**YOUR TASK**
Both the line with "0.716 states/eV per atom." and the line with "When Mg$_3$GaSn$_4$ (Pmmm, No." in the records below must appear in the output, along with every line between them, exactly and with nothing added.

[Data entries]
-------------------------
Calculated properties

We ran DFT-PBEsol on CaLiGa$_3$ (I$\bar{4}$m2, No. 119) (ε_[100] = -1.5%, uniaxial) and found that its average DOS within approximately ±0.2 eV of the Fermi level is 0.364 states/eV per atom, its strain energy E$_s$ is 1.033 meV per atom and its uniaxial tensile stress (negative in compression) is -1.117 GPa.
When Cu$_5$HF$_4$ (R$\bar{3}$m, No. 166) is calculated with DFT-r2SCAN, the average DOS within approximately ±0.2 eV of the Fermi level is 0.294 states/eV per atom.
We ran DFT (LDA) on Mo$_4$CoPt$_2$Ni (Amm2, No. 38) and found that its average DOS within approximately ±0.2 eV of the Fermi level is 1.037 states/eV per atom.
We ran rSCAN on V7Ru (I4/mmm) and found that its average DOS within approximately ±0.2 eV of the Fermi level is 1.090 states/eV per atom.
When RhCo$_3$Ag$_3$Au (P$\bar{4}$m2, No. 115) (lattice parameters set to RhCo$_3$Ag$_3$Cu values) is calculated with DFT-PBEsol, the average DOS within approximately ±0.2 eV of the Fermi level is 1.117 states/eV per atom, the spin polarisation near the Fermi level is -70.68 % and the maximum local spin moment is 1.786 Bohr magnetons.
When ordered TiP$_{0.5}$Sb$_{0.5}$ (P6$_3$/mmc, No. 194) (ε_[11$\bar{2}$0] = +1%, uniaxial) is calculated with DFT-r2SCAN, the average DOS within approximately ±0.2 eV of the Fermi level is 0.364 states/eV per atom, the strain energy E$_s$ is 0.777 meV per atom and the uniaxial tensile stress (negative in compression) is 1.499 GPa.
We ran mBEEF on MgAuB$_4$ (P6/mmm, No. 191) and found that its average DOS within approximately ±0.2 eV of the Fermi level is 0.268 states/eV per atom.
We ran BEEF-vdW on MnCu$_4$S$_5$ (I$\bar{4}$, No. 82) ((001) biaxial strain, ε$_∥$ = +2%, ε$_⊥$ = 0) and found that its average DOS within approximately ±0.2 eV of the Fermi level is 0.544 states/eV per atom, its spin polarisation near the Fermi level is 28.64 % and its maximum local spin moment is 2.020 Bohr magnetons.
When FeB (P-6m2) is calculated with DFT-PBEsol, the average DOS within approximately ±0.2 eV of the Fermi level is 0.433 states/eV per atom and the mean magnitude of the group velocity on the Fermi surface is 3.684 10⁵ m/s.
When Sc$_3$Co$_2$Al$_4$ (P$\bar{6}$, No. 174) (spin-restricted) is calculated with r²SCAN-L, the average DOS within approximately ±0.2 eV of the Fermi level is 0.736 states/eV per atom.
We ran HISS on UPt$_5$Al$_2$ (I4/mmm, No. 139) and found that its average DOS within approximately ±0.2 eV of the Fermi level is 0.169 states/eV per atom, its spin polarisation near the Fermi level is -0.97 % and its maximum local spin moment is 1.863 Bohr magnetons.
When Pb$_3$Zn$_2$Te$_5$ (R$\bar{3}$m, No. 166) (lattice parameters set to Pb$_3$Cd$_2$Te$_5$ values) is calculated with DFT (LDA), the average DOS within approximately ±0.2 eV of the Fermi level is 0.064 states/eV per atom.
We ran rSCAN on Ti$_3$Co$_3$Si$_2$Ge (P$\bar{6}$, No. 174) and found that its average DOS within approximately ±0.2 eV of the Fermi level is 0.692 states/eV per atom.
We ran DFT-PBEsol on ScTiNi$_2$ (P4/mmm, No. 123) and found that its average DOS within approximately ±0.2 eV of the Fermi level is 1.024 states/eV per atom and its mean magnitude of the group velocity on the Fermi surface is 3.212 10⁵ m/s.
We ran DFT-r2SCAN on Hf$_4$Pd (Fmmm, No. 69) (lattice parameters set to Ta$_4$Pd values) and found that its average DOS within approximately ±0.2 eV of the Fermi level is 1.132 states/eV per atom.
When Ti$_3$NiS$_6$ (R$\bar{3}$, No. 148) (+1.6% equibiaxial strain in (0001)) is calculated with AM05, the average DOS within approximately ±0.2 eV of the Fermi level is 0.359 states/eV per atom, the strain energy E$_s$ is 4.703 meV per atom and the direction-averaged in-plane stress σ$_{ip}$ (positive for tension) is 2.697 GPa.
When CuAg5Sn2 (Pm) (-0.5% uniaxial strain along [001]) is calculated with DFT-PBEsol, the average DOS within approximately ±0.2 eV of the Fermi level is 0.263 states/eV per atom.
When Fe3Al2 (Fdd2) (-1.6% biaxial strain in the (010) plane) is calculated with DFT-PBEsol, the average DOS within approximately ±0.2 eV of the Fermi level is 0.788 states/eV per atom, the spin polarisation near the Fermi level is -31.61 %, the maximum local spin moment is 1.996 Bohr magnetons and the direction-averaged in-plane stress σ$_{ip}$ (positive for tension) is -5.005 GPa.
We ran BLYP on Zr$_3$W$_2$ (I4/mmm, No. 139) (uniaxial [001] strain of +1.6%, laterally clamped) and found that its average DOS within approximately ±0.2 eV of the Fermi level is 1.471 states/eV per atom.
When Rh$_4$NiCu$_5$ (P3m1, No. 156) (lattice parameters set to Co$_4$NiCu$_5$ values) is calculated with HISS, the average DOS within approximately ±0.2 eV of the Fermi level is 0.309 states/eV per atom, the spin polarisation near the Fermi level is -9.14 % and the maximum local spin moment is 1.110 Bohr magnetons.
When Ca$_8$Ir (Fm$\bar{3}$m, No. 225) is calculated with DFT (LDA) (remark: doubtful), the average DOS within approximately ±0.2 eV of the Fermi level is 0.716 states/eV per atom.
We ran r²SCAN+rVV10 on TiMo$_5$ (Cmmm, No. 65) and found that its average DOS within approximately ±0.2 eV of the Fermi level is 0.443 states/eV per atom.
When Fe$_2$Ni$_7$ (P$\bar{6}$2m, No. 189) (+2.4% equibiaxial strain in (10$\bar{1}$0)) is calculated with r²SCAN-L, the average DOS within approximately ±0.2 eV of the Fermi level is 0.903 states/eV per atom, the spin polarisation near the Fermi level is -66.25 % and the maximum local spin moment is 2.817 Bohr magnetons.
When Nb$_7$Mo (P4/mmm, No. 123) is calculated with AM05, the average DOS within approximately ±0.2 eV of the Fermi level is 1.238 states/eV per atom.
We ran DFT-r2SCAN on HfRu$_6$Sn (P4/mmm, No. 123) and found that its average DOS within approximately ±0.2 eV of the Fermi level is 1.293 states/eV per atom.
When Ba$_2$CuO$_3$ (Immm, No. 71) (-0.8% equibiaxial strain in (001)) is calculated with DFT (LDA), the average DOS within approximately ±0.2 eV of the Fermi level is 0.119 states/eV per atom.
When LaPdZn$_2$Si (Imm2, No. 44) is calculated with DFT-PBEsol, the average DOS within approximately ±0.2 eV of the Fermi level is 0.519 states/eV per atom.
When Mg$_3$GaSn$_4$ (Pmmm, No. 47) (-0.5% equibiaxial strain in (001)) is calculated with DFT-PBEsol, the average DOS within approximately ±0.2 eV of the Fermi level is 0.435 states/eV per atom, the strain energy E$_s$ is 0.442 meV per atom and the direction-averaged in-plane stress σ$_{ip}$ (positive for tension) is -0.417 GPa.
We ran DFT-PBEsol on W$_2$B$_3$ (Cmcm, No. 63) and found that its average DOS within approximately ±0.2 eV of the Fermi level is 0.385 states/eV per atom, its shear modulus (VRH average) is 163.3 GPa, its Young's modulus (Voigt–Reuss–Hill average) is 423.6 GPa, its Poisson's ratio (Voigt–Reuss–Hill average) is 0.297, its aggregate compressional wave velocity V$_P$ is 6.293 km/s and its polycrystalline shear wave velocity is 3.383 km/s.
We ran DFT (LDA) on Nb$_5$Ta$_4$Co (P4/mmm, No. 123) and found that its average DOS within approximately ±0.2 eV of the Fermi level is 1.235 states/eV per atom.
We ran r²SCAN+rVV10 on TiMoReTe$_6$ (Cm, No. 8) and found that its average DOS within approximately ±0.2 eV of the Fermi level is 0.268 states/eV per atom.
We ran r²SCAN+rVV10 on MnN$_2$Se$_2$ (P$\bar{3}$m1, No. 164) and found that its average DOS within approximately ±0.2 eV of the Fermi level is 0.136 states/eV per atom, its spin polarisation near the Fermi level is 94.37 % and its maximum local spin moment is 3.335 Bohr magnetons.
-------------------------
**OUTPUT FOR THIS EXERCISE**
When Ca$_8$Ir (Fm$\bar{3}$m, No. 225) is calculated with DFT (LDA) (remark: doubtful), the average DOS within approximately ±0.2 eV of the Fermi level is 0.716 states/eV per atom.
We ran r²SCAN+rVV10 on TiMo$_5$ (Cmmm, No. 65) and found that its average DOS within approximately ±0.2 eV of the Fermi level is 0.443 states/eV per atom.
When Fe$_2$Ni$_7$ (P$\bar{6}$2m, No. 189) (+2.4% equibiaxial strain in (10$\bar{1}$0)) is calculated with r²SCAN-L, the average DOS within approximately ±0.2 eV of the Fermi level is 0.903 states/eV per atom, the spin polarisation near the Fermi level is -66.25 % and the maximum local spin moment is 2.817 Bohr magnetons.
When Nb$_7$Mo (P4/mmm, No. 123) is calculated with AM05, the average DOS within approximately ±0.2 eV of the Fermi level is 1.238 states/eV per atom.
We ran DFT-r2SCAN on HfRu$_6$Sn (P4/mmm, No. 123) and found that its average DOS within approximately ±0.2 eV of the Fermi level is 1.293 states/eV per atom.
When Ba$_2$CuO$_3$ (Immm, No. 71) (-0.8% equibiaxial strain in (001)) is calculated with DFT (LDA), the average DOS within approximately ±0.2 eV of the Fermi level is 0.119 states/eV per atom.
When LaPdZn$_2$Si (Imm2, No. 44) is calculated with DFT-PBEsol, the average DOS within approximately ±0.2 eV of the Fermi level is 0.519 states/eV per atom.
When Mg$_3$GaSn$_4$ (Pmmm, No. 47) (-0.5% equibiaxial strain in (001)) is calculated with DFT-PBEsol, the average DOS within approximately ±0.2 eV of the Fermi level is 0.435 states/eV per atom, the strain energy E$_s$ is 0.442 meV per atom and the direction-averaged in-plane stress σ$_{ip}$ (positive for tension) is -0.417 GPa.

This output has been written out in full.